#### WORK INSTRUCTIONS
Here is the listing. Report each line in it that contains the string "splitting".

#### DATA EXTRACTS
Calculated properties

r2SCAN+rVV10 gives rhombohedral Be2GeO4 (R-3, rhombohedral) a lowest optical vibration at Γ of 125 cm⁻¹ and a highest vibration at Γ, with the longitudinal shift of 1014 cm⁻¹.

DFT (r2SCAN) gives RhAs3 (Im-3) a calculated band gap of 0.0 eV.

r2SCAN+rVV10 predicts that alpha-gallium germanium telluride has a density-of-states mass of the electrons of 0.54 mₑ, an electron mass in the lightest direction of 0.20 mₑ, an electron mass in the heaviest direction of 0.24 mₑ, an electrons' distance to the next band at their edge of 0.63 eV, a density-of-states mass of the holes of 0.36 mₑ and a hole mass in the lightest direction of 0.09 mₑ.

r2SCAN+rVV10 gives orthorhombic La2SnSe4 (I212121, orthorhombic) (remark: without LO-TO splitting) a highest zone-center phonon frequency of 174 cm-1.

DFT (r2SCAN) predicts that rhombohedral Nb3Co3Ni17P6 (R3m, rhombohedral) has a volume of 11 Å³/atom.

DD-r2SCANH with spin-orbit coupling predicts that Zn2InSbO6 (R3) has an excess of the least direct gap over the band gap by DD-r2SCANH of 0.00 eV.

DFT (r2SCAN) gives Hf3Zr3NiTe2 (P-62m) a density of 9.95 g/cm³, an energy above competing phases of -35 meV/atom, a cohesive energy of 5.67 eV/atom and a states at Fermi level of 0.44 per eV per atom.

DFT-PBEsol gives orthorhombic Ba4NiAu (Pmc21, orthorhombic) (wavelength: 633, thickness: 10) a yellowness b* of 0.00, a chroma C* of 1, a share of sunlight that a flat surface absorbs of 42 %, a transmittance of daylight through a film 10 nm thick of 37 %, a width of the hyperbolic range of photon energy of 0.00 eV and a contrast of the reflectance between polarisations at 633 nm of 14 points.

Boltzmann equation in PET-MAD, on a structure that the potential relaxed and DFT didn't gives dolomite-type SrSn(BO3)2 (R-3) (temperature: 300) a mean lattice thermal conductivity at 300 K by the Boltzmann equation in a learned potential of 5.76 W/(m K), a lattice thermal conductivity in its best direction at 300 K by the Boltzmann equation in a learned potential of 6.24 W/(m K), a lattice thermal conductivity in its worst direction at 300 K by the Boltzmann equation in a learned potential of 4.82 W/(m K), a ratio of the best direction's lattice thermal conductivity to the worst's at 300 K by the Boltzmann equation in a learned potential of 1.29, a mean lattice thermal conductivity with one isotope of each element at 300 K by the Boltzmann equation in a learned potential of 5.84 W/(m K) and a mean width of the phonons, as a share of their frequency, at 300 K by the Boltzmann equation in a learned potential of 1.8 %.

r2SCAN+rVV10 gives tetragonal Cs2BaCl4 (I-42d, tetragonal) a formation energy of -2.6 eV/atom.

r2SCAN+rVV10 predicts that triclinic ReSi2O3(PO4)3 (P-1, triclinic) has a density of 3.48 g/cm³, an energy above competing phases of 4 meV/atom and a cohesive energy of 5.78 eV/atom.

DFT (r2SCAN) predicts that cubic sodium bismuthate (NaBiO3) (Pm-3m, cubic) has a calculated band gap of 0.0 eV. As measured, NaBiO3 (R-3) has a band gap of 2.62 eV.

r2SCAN, for the best-conducting or the mean polarisation gives KBa2Au3 (P-3m1) an energy of the lowest plasmon for the best-conducting or the mean polarisation of 9.27 eV.

linear response in PBEsol, with spin-orbit coupling gives cubic thorium monotelluride (ThTe) (Pm-3m, cubic) an electron-phonon coupling λ, with spin-orbit coupling of 0.11.

DFT (r2SCAN) predicts that tetragonal LaPuZn2 (P4/mmm, tetragonal) has a largest atomic moment of 5.20 μB, a magnetisation of 0.00 T, a size of the spin polarisation at Fermi level of 0.0 % and a lead of parallel spins over the best other order of -14.2 meV per magnetic atom.

Boltzmann equation in r2SCAN, with Ga's mass set to 27 predicts that rhombohedral lanthanum gallate (temperature: 300, grain: 20, mass of: Ga, mass: 27.0) has a share of the lattice thermal conductivity that is tunnelling between modes at 300 K by the Boltzmann equation in r2SCAN, with one element's mass changed of 15 %, a share of the heat-carrying phonons' scattering that is by four-phonon collisions at 300 K by the Boltzmann equation in r2SCAN, with one element's mass changed of 16 %, a free path beyond which half of the heat is carried at 300 K by the Boltzmann equation in r2SCAN, with one element's mass changed of 2.3 nm and a mean lattice thermal conductivity in grains of 20 nm at 300 K by the Boltzmann equation in r2SCAN, with one element's mass changed of 3.54 W/(m K).

r2SCAN, fully quasi-harmonic predicts that tetragonal lanthanum dicarbide (I4/mmm, tetragonal) has a mean linear thermal expansion at 300 K in the full quasi-harmonic approximation by r2SCAN of 10.2 10⁻⁶/K.

DFT (r2SCAN) gives cubic Cr3TiN4 (Pm-3m, cubic) a shear modulus of 193.5 GPa and a Young's modulus of 469 GPa.

HSE06, on the structure from r2SCAN, of the electrons alone, at long wavelengths predicts that rhombohedral silver thiocyanate (AgSCN) (R3m, rhombohedral) has a birefringence in HSE06 of 0.256 and a refractive index in HSE06 of 1.778.

r2SCAN+rVV10 predicts that BaHgSe2 (Pnma) has a formation energy of -1.3 eV/atom.

DFT (r2SCAN) predicts that Li7SbS6 (R3) has a calculated band gap of 1.2 eV.

DFT (r2SCAN) predicts that Nb2Pd2Ga (I4/mmm) has a volume of 16 Å³/atom.

r2SCAN+rVV10 predicts that LiSm3SiS7 (P63) (remark: without LO-TO splitting) has a highest zone-center phonon frequency of 566 cm-1.

rev-vdW-DF2 gives rhombohedral PbThI6 (R3, rhombohedral) a net magnetic moment of 0.0 μB/atom.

#### RESULT OF THIS TASK
r2SCAN+rVV10 gives orthorhombic La2SnSe4 (I212121, orthorhombic) (remark: without LO-TO splitting) a highest zone-center phonon frequency of 174 cm-1.
r2SCAN+rVV10 predicts that LiSm3SiS7 (P63) (remark: without LO-TO splitting) has a highest zone-center phonon frequency of 566 cm-1.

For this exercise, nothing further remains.